- _EXERCISE BRIEF_
Scan the entries below for the word "reaction", then copy each line that holds it.

- _EXERCISE MATERIAL_
First-principles data

Crystal  Case  Method  Remark  Result
reaction AlH(CH3)2* → Al(CH3)2* + H* on Al-terminated θ-CuAl2(001) precovered with 6.8 CH3 per nm²  A = 1.46 nm²  RPBE//rev-vdW-DF2  the barrier may be too high, as the path starts above the reactants' lowest state; the surface itself rearranges; the layer rearranges into a higher form than its reference, and a lower one may exist  apparent activation energy relative to the gas-phase reactant 1.28 eV; ΔETS relative to the clean surface (gas-phase reference for both) 1.84 eV
polar orthorhombic (Pca21) ZrO2 with Mg on 3.12% of the cation sites and compensating vacancies on 1.56% of the O sites  (001) film at +2% biaxial strain, one quasi-random Zr31MgO63 cell  r²SCAN+rVV10  not checked against measurements  average low-frequency dielectric constant at constant strain 27.2; out-of-plane static dielectric constant at fixed strain 29.1; mean optical dielectric constant 4.96; clamped static relative permittivity along a (long axis) 22.0; strain-clamped static dielectric constant εbb 30.4; εc at fixed strain (static, polar axis) 29.1
clean (0001) facet of Ru  reaction Ru(PhEt)(Et-chd) → Ru(PhEt)* + Et-chd* (Ru(PhEt)(Et-chd) = (1-ethyl-1,4-cyclohexadiene)(ethylbenzene)ruthenium) at a full inhibitor layer of butanal (bound by butanal → C4H7O* + ½ H2; 3.8 per nm²), less one molecule per cell,, supercell area 1.57 nm², p_gas = 10 Pa  transition-state theory on r²SCAN+rVV10  not checked against measurements; a by-product's leaving isn't counted; a spectator ligand has slipped on or left its metal; from a constrained structure, not a true saddle; the inhibitors move aside, over an unknown barrier; with estimated vibrations  log10 of the net turnover frequency in s⁻¹ at 150 °C, neglecting competing reactions -11.1; log10 of the net turnover frequency in s⁻¹ at 250 °C, neglecting competing reactions -9.0; log10 of the net turnover frequency in s⁻¹ at 350 °C, neglecting competing reactions -7.6
gaseous PbS2  name: lead disulfide  ωB97X-D3(BJ)  -  net Hirshfeld charge on the Pb atom 0.60 e; Hirshfeld net atomic charge on each sulfur -0.30 e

- _EXERCISE RESULT_
reaction AlH(CH3)2* → Al(CH3)2* + H* on Al-terminated θ-CuAl2(001) precovered with 6.8 CH3 per nm²  A = 1.46 nm²  RPBE//rev-vdW-DF2  the barrier may be too high, as the path starts above the reactants' lowest state; the surface itself rearranges; the layer rearranges into a higher form than its reference, and a lower one may exist  apparent activation energy relative to the gas-phase reactant 1.28 eV; ΔETS relative to the clean surface (gas-phase reference for both) 1.84 eV
clean (0001) facet of Ru  reaction Ru(PhEt)(Et-chd) → Ru(PhEt)* + Et-chd* (Ru(PhEt)(Et-chd) = (1-ethyl-1,4-cyclohexadiene)(ethylbenzene)ruthenium) at a full inhibitor layer of butanal (bound by butanal → C4H7O* + ½ H2; 3.8 per nm²), less one molecule per cell,, supercell area 1.57 nm², p_gas = 10 Pa  transition-state theory on r²SCAN+rVV10  not checked against measurements; a by-product's leaving isn't counted; a spectator ligand has slipped on or left its metal; from a constrained structure, not a true saddle; the inhibitors move aside, over an unknown barrier; with estimated vibrations  log10 of the net turnover frequency in s⁻¹ at 150 °C, neglecting competing reactions -11.1; log10 of the net turnover frequency in s⁻¹ at 250 °C, neglecting competing reactions -9.0; log10 of the net turnover frequency in s⁻¹ at 350 °C, neglecting competing reactions -7.6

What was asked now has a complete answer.